Directions for this task :: In the records below, find the line containing "Ti 1.535 2.083 28.231", then reproduce that line and every one after it to the end, exactly and alone.

Supplied material ::

Si 6.138 8.972 21.839
Si 1.445 0.728 21.897
Ti 3.855 2.129 21.909
Si 1.498 3.547 21.898
Si 6.278 3.53 21.855
Ti 1.426 6.255 21.863
Ti 10.968 6.255 21.884
Si 10.89 8.958 21.913
Ti 3.787 10.366 21.867
Ti 8.554 10.369 21.916
Si 6.2 11.74 21.891
Si 10.947 11.776 21.913
Si 8.529 13.147 21.909
Si 13.262 13.124 21.879
Ti 10.926 14.545 21.892
Si 13.321 15.912 21.894
Si 4.973 6.927 23.931
Si 0.312 1.435 24.029
Si 2.6 2.796 24.009
Si 7.375 2.823 24.01
Ti 5.018 4.193 23.966
Ti 9.778 4.197 23.999
Si 2.661 5.558 23.975
Si 7.436 5.591 24.012
Si 9.726 6.952 24.038
Ti 2.636 8.312 23.968
Ti 7.372 8.301 23.981
Ti 12.135 8.315 24.028
Si 5.023 9.705 23.952
Si 7.342 11.045 24.017
Si 2.581 11.071 24.01
Si 12.086 11.052 24.02
Ti 9.722 12.442 24.044
Ti 4.994 12.456 23.999
Si 7.386 13.844 24
Si 12.148 13.825 24.001
Si 9.79 9.7 24.066
Si 2.73 1.432 26.136
Si 5.021 2.81 26.106
Si 5.002 5.595 26.066
Si 9.794 5.572 26.148
Si 2.594 6.931 26.085
Ti 4.995 8.309 26.061
Si 2.687 9.677 26.114
Si 7.394 9.716 26.091
Si 5.025 11.021 26.095
Ti 7.358 12.481 26.122
Si 9.78 13.873 26.145
Si 12.134 15.178 26.11
Ti 2.622 4.186 26.163
Ti 7.422 4.195 26.193
Si 12.12 6.935 26.159
Si 7.308 6.968 26.202
Si 12.113 9.714 26.157
Si 9.657 11.063 26.223
Ti 2.642 12.438 26.213
Ti 12.113 12.454 26.177
Ti 9.742 8.318 26.279
Ti 1.535 2.083 28.231
Si 3.98 3.482 28.207
Si 6.042 5.078 28.189
Ti 3.772 6.22 28.226
Si 1.608 7.622 28.212
Si 3.838 8.958 28.246
Ti 6.29 10.37 28.221
Si 4.064 11.661 28.239
Ti 13.397 14.494 28.224
Ti 6.277 2.256 28.253
Si 8.817 3.318 28.258
Si 10.814 4.893 28.267
Si 1.34 4.97 28.27
Ti 8.522 6.191 28.256
Ti 10.903 10.421 28.281
Si 10.718 13.108 28.293
Si 6.193 13.204 28.31
Si 11.232 7.498 28.395
Si 6.035 7.716 28.361
Si 8.367 12.043 28.489
As 9.23 8.564 28.975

Response box ::
Ti 1.535 2.083 28.231
Si 3.98 3.482 28.207
Si 6.042 5.078 28.189
Ti 3.772 6.22 28.226
Si 1.608 7.622 28.212
Si 3.838 8.958 28.246
Ti 6.29 10.37 28.221
Si 4.064 11.661 28.239
Ti 13.397 14.494 28.224
Ti 6.277 2.256 28.253
Si 8.817 3.318 28.258
Si 10.814 4.893 28.267
Si 1.34 4.97 28.27
Ti 8.522 6.191 28.256
Ti 10.903 10.421 28.281
Si 10.718 13.108 28.293
Si 6.193 13.204 28.31
Si 11.232 7.498 28.395
Si 6.035 7.716 28.361
Si 8.367 12.043 28.489
As 9.23 8.564 28.975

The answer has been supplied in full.